ASSIGNMENT:
Scan the entries and tally the lines that include the string "surface". Reply with the figure alone.

Saved entries
——————

Neural-network predictions.

Task: estimate the ML-r2SCAN meta-GGA result for ZrNiGa (P-62m).
Answer: lowest plasma frequency 0.88 eV

Task: estimate the ML-r2SCAN+rVV10 result for BiCuS2 (Pnma) (at 300 K).
Answer: isochoric heat capacity 1.79 MJ/(m³ K)

Q: What does ML-r2SCAN meta-GGA give for the iron molybdenum oxide Fe<sub>2</sub>MoO<sub>6</sub> (No. 29)?
A: The hole polaron binding is 223 meV.

Task: estimate the ML-r2SCAN with HSE06's shift result for Si<sub>0.44</sub>Al<sub>0.34</sub>La<sub>0.22</sub>O<sub>0.69</sub>N<sub>0.69</sub> glass (remark: a learned potential made the glass; this method failed a lab check).
Answer: refractive index at 633 nm 1.963

Task: estimate the ML-r2SCAN meta-GGA result for löllingite (FeAs<sub>2</sub>) (temperature: 300 K).
Answer: lattice thermal conductivity (c) 40 W/(m K)

Q: What does ML-r2SCAN+SOC give for KHCrO<sub>4</sub> (No. 159)?
A: The valence spin splitting is 0.00 meV.

Q: What does ML-r2SCAN shifted to the HSE06 gap give for MgSiP<sub>2</sub> (No. 122)?
A: The refractive index at 589 nm (across c) is 3.04.

Q: What does ML-r2SCAN+rVV10 give for the sodium bismuth indium selenide Na<sub>3</sub>Bi<sub>2</sub>InSe<sub>6</sub> (No. 12)?
A: The volume is 25.5 Å³ per atom.

Task: estimate the ML-r2SCAN meta-GGA result for Ti5HfGa4 (P4/mmm).
Answer: cohesive energy with spin-orbit coupling 4.44 eV/atom

Q: What does ML-r2SCAN+rVV10 give for Y<sub>4</sub>GaS<sub>2</sub>Se (No. 1)?
A: The states at Fermi level with spin-orbit coupling is 0.321 per eV per atom.

Task: estimate the ML-r2SCAN meta-GGA result for intermetallic BaBi<sub>3</sub>Au<sub>9</sub> (No. 12).
Answer: states at Fermi level with spin-orbit coupling 0.325 per eV per atom

Q: What does ML-r2SCAN meta-GGA give for the copper silver antimonide Cu<sub>12</sub>AgSb<sub>3</sub> (No. 47)?
A: The interband ε2 (0.5 eV) is 90.

Q: What does ML-r2SCAN+rVV10 give for ZrSnSb2 (I4/mcm)?
A: The daylight through a 10 nm film is 14.6 %.

Task: estimate the ML-r2SCAN+U result for the thallium iron oxide Tl<sub>2</sub>FeO<sub>5</sub> (No. 62).
Answer: elastic constant (C66) 48.8 GPa

Task: estimate the ML-r2SCAN meta-GGA result for MgIrAl (Pbam).
Answer: resistivity times mean free path along best axis 11.3 ×10⁻¹⁶ Ω m²

Task: estimate the ML-r2SCAN+rVV10 with HSE06 band edges result for the orthorhombic Si<sub>2</sub>N<sub>2</sub>O(110)/cubic BaSnO<sub>3</sub>(110) interface, fit 4.
Answer: conduction offset (film less substrate) 5.06 eV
1. BaAl4Cu3P2Pt10 (space group #164): ML-r2SCAN binding energy per atom relative to free atoms (SOC included) 5.1 eV per atom
2. GaPt2Li (space group #123): ML-r2SCAN Poisson's ratio σ 0.32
Learned estimates of DFT results for real and hypothetical materials

Within ML-r2SCANh, Si22B24C4N9 (R3m) is found to have a predicted band gap of 0.55 eV.
the junction between InAlP (In content 87.5%) and Al0.5Ga0.5As0.375Sb0.625 on InP(001) was studied in ML-HSE06 + spin-orbit coupling (remark: this method failed a lab check), where its hole barrier from the first layer into the second equals -0.81 eV.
Neural-network predictions for real and hypothetical materials

WFe14Si (Cmmm), (110) surface
functional: ML-DFT-r2SCAN
E_surf: 2.55 J m-2

PCl2 (Pnma), (101) surface
functional: ML-r²SCAN+rVV10
E_surf: 0.10 J m-2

- Mn7V4As4 (Pnma, No. 62): ML-r²SCAN degree of transport spin polarisation 15 %
- Zr2Ni3Al (R-3m, No. 166): ML-r²SCAN degree of transport spin polarisation 0 %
ML-r²SCAN predicts that Mo-W-Si metallic glass (35 at.% W and 23 at.% Si, balance Mo) (remark: a learned potential made the glass; the modulus is about 15% above a fully relaxed glass's) has a Young modulus of 214 GPa.

ML-r2SCAN+rVV10 gives a-S-Ge-As (44 at.% Ge and 9 at.% As, balance S) (remark: a learned potential made the glass) a Young modulus of 33.8 GPa.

| Crystal | Method | Remark | Result |
|---|---|---|---|
| interface of ZnMgSe (Zn content 43.75%) with Al₀.₁₂₅Ga₀.₈₇₅As₀.₆₂₅Sb₀.₃₇₅ on a (001) InP substrate | ML-HSE06 with spin–orbit coupling | this method failed a lab check | band offset CBM(Al₀.₁₂₅Ga₀.₈₇₅As₀.₆₂₅Sb₀.₃₇₅) − CBM(Zn₀.₄₃₇₅Mg₀.₅₆₂₅Se) -0.27 eV |
| In0.5625Al0.4375P/In0.1875Al0.8125As0.625P0.375 on GaAs(001) | ML-HSE06 with spin–orbit coupling | this method failed a lab check | band offset CBM(In₀.₁₈₇₅Al₀.₈₁₂₅As₀.₆₂₅P₀.₃₇₅) − CBM(In₀.₅₆₂₅Al₀.₄₃₇₅P) -0.08 eV |
| interface of Al₀.₈₁₂₅Ga₀.₁₈₇₅As₀.₄₃₇₅Sb₀.₅₆₂₅ with InAlSb (In content 25%) on a (110) GaSb substrate | ML-HSE06 with spin–orbit coupling | this method failed a lab check | band offset CBM(In₀.₂₅Al₀.₇₅Sb) − CBM(Al₀.₈₁₂₅Ga₀.₁₈₇₅As₀.₄₃₇₅Sb₀.₅₆₂₅) 0.19 eV |
| interface of In₀.₁₈₇₅Ga₀.₈₁₂₅As₀.₃₁₂₅Sb₀.₆₈₇₅ with Al₀.₃₁₂₅Ga₀.₆₈₇₅As₀.₅₆₂₅Sb₀.₄₃₇₅ on a (001) InP substrate | ML-HSE06 with spin–orbit coupling | this method failed a lab check | band offset CBM(Al₀.₃₁₂₅Ga₀.₆₈₇₅As₀.₅₆₂₅Sb₀.₄₃₇₅) − CBM(In₀.₁₈₇₅Ga₀.₈₁₂₅As₀.₃₁₂₅Sb₀.₆₈₇₅) 0.21 eV |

——————

EXERCISE OUTPUT:
2